▸ Work order
What follows is data; output all of it exactly as given.

▸ Extracted material
DFT results

Calculations on arsenic substituting for sulfur (AsS) (site 1 of 7) in ordered TaMoS3.5Te0.5 in Cm, #8 (As doping level: 7.14%) with PBE+D3(BJ) yield a unit-cell parameter a of 25.20 Å, a cell length b of 3.229 Å, a lattice constant c of 5.671 Å, a mean dopant-site bond length (CN = 3) of 2.558 Å and a relative change in volume per atom of 0.112 %.

Calculations on indium substituting for tin (InSn) in ordered Sn0.5Ge0.5Se2 in I-4, #82 (+1.5% (001) epitaxial strain, dopant fraction 1/5) with GGA-PBE yield a unit-cell parameter a of 6.284 Å, a lattice constant c of 9.820 Å, a mean dopant-site bond length (CN = 4) of 2.633 Å and a relative change in volume per atom of -0.269 %.

Calculations on Sn2SbCl in R-3m with GGA-PBE yield a unit-cell parameter a of 4.486 Å and a lattice constant c of 21.26 Å.

With PBE+D3(BJ), we obtain for palladium platinum telluride (PdPtTe2) in R3m, #160 a unit-cell parameter a of 3.983 Å and a lattice constant c of 19.40 Å.

Calculations on TiRuTe in F-43m with r²SCAN yield a unit-cell parameter a of 6.106 Å.

Calculations on Fe2Ni in P-3m1 with GGA-PBE yield a unit-cell parameter a of 4.028 Å, a lattice constant c of 2.461 Å, a volumetric mass density of 8.180 g/cm³, a mean NN distance of 2.453 Å and a separation of the closest pair of atoms of 2.448 Å.

Calculations on rutile-type iridium(IV) oxide with r²SCAN yield a unit-cell parameter a of 4.487 Å and a lattice constant c of 3.162 Å. When it is measured, a = 4.49, c = 3.14 Å (rutile).

Calculations on ordered Ge0.7Si0.3 in Cm, #8 with GGA-PBEsol yield a unit-cell parameter a of 6.866 Å, a cell length b of 3.964 Å and a lattice constant c of 16.34 Å.

Calculations on ordered Ta0.5Nb0.5 in Cmmm, #65 with GGA-PBEsol yield a unit-cell parameter a of 3.272 Å, a cell length b of 4.649 Å, a lattice constant c of 4.633 Å, a volumetric mass density of 12.91 g/cm³, a mean NN distance of 2.836 Å and a separation of the closest pair of atoms of 2.836 Å.

With GGA-PBEsol, we obtain for FeNiAs4 in R-3m a unit-cell parameter a of 4.082 Å, a lattice constant c of 19.53 Å, a volumetric mass density of 7.321 g/cm³, a mean NN distance of 2.453 Å and a separation of the closest pair of atoms of 2.424 Å. Measurements on Fe0.5Ni0.5As2 (alloy, loellingite, Pnnm) find a density of 7.28 g/cm³.

Calculations on chalcopyrite In0.5Ga0.5Sb with GGA-PBEsol yield a unit-cell parameter a of 6.326 Å, a lattice constant c of 12.58 Å, a volumetric mass density of 5.648 g/cm³, a mean NN distance of 2.696 Å and an avg. distance from Ga to its 4 NNs of 2.655 Å.

With r²SCAN, we obtain for ordered In0.5Al0.5Sb in P3m1, #156 a unit-cell parameter a of 4.487 Å and a lattice constant c of 7.402 Å.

MgTiAgAu in F-43m | r2SCAN | Ti 3d partial density of states at the Fermi level per eV per Ti atom 1.60 | Ag 4d partial density of states at the Fermi level per eV per Ag atom 0.079 | Au 5d partial density of states at the Fermi level per eV per Au atom 0.092
Rb3K2PuO6 in C2/m | r2SCAN+U | magnitude of the Pu spin magnetic moment with spin-orbit coupling 1.19 μ_B | total spin magnetic moment with spin-orbit coupling 0.97 μB per formula unit
Pd9In2Sb in P4/mmm | r2SCAN | Bader partial charge averaged over Pd sites -0.26 e | Bader partial charge averaged over In sites 0.84 e | Bader partial charge averaged over Sb sites 0.70 e
AgBi5Se8 in F-43m | r2SCAN+rVV10 | energy separation ΔE to the next valence band 0.06 eV
LiAgPuF6 in P-31c | r2SCAN | Li–F nearest-neighbor distance 2.04 angstrom | Pu–F nearest-neighbor distance 2.17 angstrom | Ag–F nearest-neighbor distance 2.44 angstrom
VMn2Fe in F-43m | r2SCAN | V 3d partial density of states at the Fermi level per eV per V atom 0.54 | Mn 3d partial density of states at the Fermi level per eV per Mn atom 0.82 | Fe 3d partial density of states at the Fermi level per eV per Fe atom 1.07
La2MnPt3Si4 in P-4m2 | r2SCAN | density of states at the Fermi level 0.38 per eV per atom
RhPtZn in Cm | r2SCAN | V/N 14.2 Å3/atom
TaV5Ga6 in P2/m | r2SCAN | Ta 5d partial density of states at the Fermi level per eV per Ta atom 0.44 | V 3d partial density of states at the Fermi level per eV per V atom 0.82 | Ga 4s partial density of states at the Fermi level per eV per Ga atom 0.028 | Ga 4p partial density of states at the Fermi level per eV per Ga atom 0.13
Ag3V4S8 in Cm | r2SCAN | elastic constant C46 2.1 GPa
Na2MoF6 in P42/mnm | r2SCAN+U | Vzz(Na) 0.65 ×10²¹ V/m² | quadrupole asymmetry parameter for sodium 0.70 | magnitude of e²qQ/h at the Na site 1.63 MHz | highest Na NQR frequency 0.878 MHz | Vzz(Mo) -15.9 ×10²¹ V/m² | quadrupole asymmetry parameter for molybdenum 0.02
CaPt2AuO6 in Cmmm | r2SCAN | intensity reflection coefficient at 450 nm 29 % | intensity reflection coefficient at 550 nm 25 % | intensity reflection coefficient at 633 nm 25 % | intensity reflection coefficient at 650 nm 24 %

{"formula": "glassy InGaZnO4", "case": "O atom (bonded to 1 In and 2 Ga; 2.38 Å from the defect) at an O vacancy (charge 0; the missing O was bonded to 2 Ga and 1 Zn; nearest metals Ga at 1.1 Å, Zn at 2.1 Å, Ga at 2.8 Å, Ga at 3.0 Å and Ga at 3.2 Å)", "xc": "r2SCAN", "remark": "such values missed their lab check; a learned potential made the glass", "¹⁷O quadrupole coupling C_Q (eQV_zz/h) [MHz]": 5.29, "EFG asymmetry parameter η": 0.67}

Computed values

a free pair of neutral krypton and cadmium atoms (lowest state found, classical two-body scattering using the repulsive portion of V(R), COM collision energy) was studied in scalar-relativistic r2SCAN (remark: not checked against measurements), where its momentum-transfer cross section (at 100 eV) equals 4.93 Å², its momentum-transfer cross section (at 300 eV) equals 3.10 Å², its momentum-transfer cross section (at 1000 eV) equals 1.74 Å² and its momentum-transfer cross section (at 3000 eV) equals 0.907 Å².
a free pair of neutral hydrogen and tungsten atoms (lowest state found, classical two-body scattering using the repulsive portion of V(R), COM collision energy) was studied in scalar-relativistic PBE0 (remark: not checked against measurements), where its momentum-transfer cross section (at 100 eV) equals 1.19 Å², its momentum-transfer cross section (at 300 eV) equals 0.582 Å², its momentum-transfer cross section (at 1000 eV) equals 0.225 Å² and its momentum-transfer cross section (at 3000 eV) equals 0.0834 Å².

CoAsO4 [C2/m], at 2 GPa; optB86b-vdW; calculated direct gap Eg,dir: 1.253 eV
CuAu-ordered Ga0.5Al0.5N; DD-RSH-CAM; calculated direct gap Eg,dir: 4.750 eV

▸ Answer to this exercise
DFT results

Calculations on arsenic substituting for sulfur (AsS) (site 1 of 7) in ordered TaMoS3.5Te0.5 in Cm, #8 (As doping level: 7.14%) with PBE+D3(BJ) yield a unit-cell parameter a of 25.20 Å, a cell length b of 3.229 Å, a lattice constant c of 5.671 Å, a mean dopant-site bond length (CN = 3) of 2.558 Å and a relative change in volume per atom of 0.112 %.

Calculations on indium substituting for tin (InSn) in ordered Sn0.5Ge0.5Se2 in I-4, #82 (+1.5% (001) epitaxial strain, dopant fraction 1/5) with GGA-PBE yield a unit-cell parameter a of 6.284 Å, a lattice constant c of 9.820 Å, a mean dopant-site bond length (CN = 4) of 2.633 Å and a relative change in volume per atom of -0.269 %.

Calculations on Sn2SbCl in R-3m with GGA-PBE yield a unit-cell parameter a of 4.486 Å and a lattice constant c of 21.26 Å.

With PBE+D3(BJ), we obtain for palladium platinum telluride (PdPtTe2) in R3m, #160 a unit-cell parameter a of 3.983 Å and a lattice constant c of 19.40 Å.

Calculations on TiRuTe in F-43m with r²SCAN yield a unit-cell parameter a of 6.106 Å.

Calculations on Fe2Ni in P-3m1 with GGA-PBE yield a unit-cell parameter a of 4.028 Å, a lattice constant c of 2.461 Å, a volumetric mass density of 8.180 g/cm³, a mean NN distance of 2.453 Å and a separation of the closest pair of atoms of 2.448 Å.

Calculations on rutile-type iridium(IV) oxide with r²SCAN yield a unit-cell parameter a of 4.487 Å and a lattice constant c of 3.162 Å. When it is measured, a = 4.49, c = 3.14 Å (rutile).

Calculations on ordered Ge0.7Si0.3 in Cm, #8 with GGA-PBEsol yield a unit-cell parameter a of 6.866 Å, a cell length b of 3.964 Å and a lattice constant c of 16.34 Å.

Calculations on ordered Ta0.5Nb0.5 in Cmmm, #65 with GGA-PBEsol yield a unit-cell parameter a of 3.272 Å, a cell length b of 4.649 Å, a lattice constant c of 4.633 Å, a volumetric mass density of 12.91 g/cm³, a mean NN distance of 2.836 Å and a separation of the closest pair of atoms of 2.836 Å.

With GGA-PBEsol, we obtain for FeNiAs4 in R-3m a unit-cell parameter a of 4.082 Å, a lattice constant c of 19.53 Å, a volumetric mass density of 7.321 g/cm³, a mean NN distance of 2.453 Å and a separation of the closest pair of atoms of 2.424 Å. Measurements on Fe0.5Ni0.5As2 (alloy, loellingite, Pnnm) find a density of 7.28 g/cm³.

Calculations on chalcopyrite In0.5Ga0.5Sb with GGA-PBEsol yield a unit-cell parameter a of 6.326 Å, a lattice constant c of 12.58 Å, a volumetric mass density of 5.648 g/cm³, a mean NN distance of 2.696 Å and an avg. distance from Ga to its 4 NNs of 2.655 Å.

With r²SCAN, we obtain for ordered In0.5Al0.5Sb in P3m1, #156 a unit-cell parameter a of 4.487 Å and a lattice constant c of 7.402 Å.

MgTiAgAu in F-43m | r2SCAN | Ti 3d partial density of states at the Fermi level per eV per Ti atom 1.60 | Ag 4d partial density of states at the Fermi level per eV per Ag atom 0.079 | Au 5d partial density of states at the Fermi level per eV per Au atom 0.092
Rb3K2PuO6 in C2/m | r2SCAN+U | magnitude of the Pu spin magnetic moment with spin-orbit coupling 1.19 μ_B | total spin magnetic moment with spin-orbit coupling 0.97 μB per formula unit
Pd9In2Sb in P4/mmm | r2SCAN | Bader partial charge averaged over Pd sites -0.26 e | Bader partial charge averaged over In sites 0.84 e | Bader partial charge averaged over Sb sites 0.70 e
AgBi5Se8 in F-43m | r2SCAN+rVV10 | energy separation ΔE to the next valence band 0.06 eV
LiAgPuF6 in P-31c | r2SCAN | Li–F nearest-neighbor distance 2.04 angstrom | Pu–F nearest-neighbor distance 2.17 angstrom | Ag–F nearest-neighbor distance 2.44 angstrom
VMn2Fe in F-43m | r2SCAN | V 3d partial density of states at the Fermi level per eV per V atom 0.54 | Mn 3d partial density of states at the Fermi level per eV per Mn atom 0.82 | Fe 3d partial density of states at the Fermi level per eV per Fe atom 1.07
La2MnPt3Si4 in P-4m2 | r2SCAN | density of states at the Fermi level 0.38 per eV per atom
RhPtZn in Cm | r2SCAN | V/N 14.2 Å3/atom
TaV5Ga6 in P2/m | r2SCAN | Ta 5d partial density of states at the Fermi level per eV per Ta atom 0.44 | V 3d partial density of states at the Fermi level per eV per V atom 0.82 | Ga 4s partial density of states at the Fermi level per eV per Ga atom 0.028 | Ga 4p partial density of states at the Fermi level per eV per Ga atom 0.13
Ag3V4S8 in Cm | r2SCAN | elastic constant C46 2.1 GPa
Na2MoF6 in P42/mnm | r2SCAN+U | Vzz(Na) 0.65 ×10²¹ V/m² | quadrupole asymmetry parameter for sodium 0.70 | magnitude of e²qQ/h at the Na site 1.63 MHz | highest Na NQR frequency 0.878 MHz | Vzz(Mo) -15.9 ×10²¹ V/m² | quadrupole asymmetry parameter for molybdenum 0.02
CaPt2AuO6 in Cmmm | r2SCAN | intensity reflection coefficient at 450 nm 29 % | intensity reflection coefficient at 550 nm 25 % | intensity reflection coefficient at 633 nm 25 % | intensity reflection coefficient at 650 nm 24 %

{"formula": "glassy InGaZnO4", "case": "O atom (bonded to 1 In and 2 Ga; 2.38 Å from the defect) at an O vacancy (charge 0; the missing O was bonded to 2 Ga and 1 Zn; nearest metals Ga at 1.1 Å, Zn at 2.1 Å, Ga at 2.8 Å, Ga at 3.0 Å and Ga at 3.2 Å)", "xc": "r2SCAN", "remark": "such values missed their lab check; a learned potential made the glass", "¹⁷O quadrupole coupling C_Q (eQV_zz/h) [MHz]": 5.29, "EFG asymmetry parameter η": 0.67}

Computed values

a free pair of neutral krypton and cadmium atoms (lowest state found, classical two-body scattering using the repulsive portion of V(R), COM collision energy) was studied in scalar-relativistic r2SCAN (remark: not checked against measurements), where its momentum-transfer cross section (at 100 eV) equals 4.93 Å², its momentum-transfer cross section (at 300 eV) equals 3.10 Å², its momentum-transfer cross section (at 1000 eV) equals 1.74 Å² and its momentum-transfer cross section (at 3000 eV) equals 0.907 Å².
a free pair of neutral hydrogen and tungsten atoms (lowest state found, classical two-body scattering using the repulsive portion of V(R), COM collision energy) was studied in scalar-relativistic PBE0 (remark: not checked against measurements), where its momentum-transfer cross section (at 100 eV) equals 1.19 Å², its momentum-transfer cross section (at 300 eV) equals 0.582 Å², its momentum-transfer cross section (at 1000 eV) equals 0.225 Å² and its momentum-transfer cross section (at 3000 eV) equals 0.0834 Å².

CoAsO4 [C2/m], at 2 GPa; optB86b-vdW; calculated direct gap Eg,dir: 1.253 eV
CuAu-ordered Ga0.5Al0.5N; DD-RSH-CAM; calculated direct gap Eg,dir: 4.750 eV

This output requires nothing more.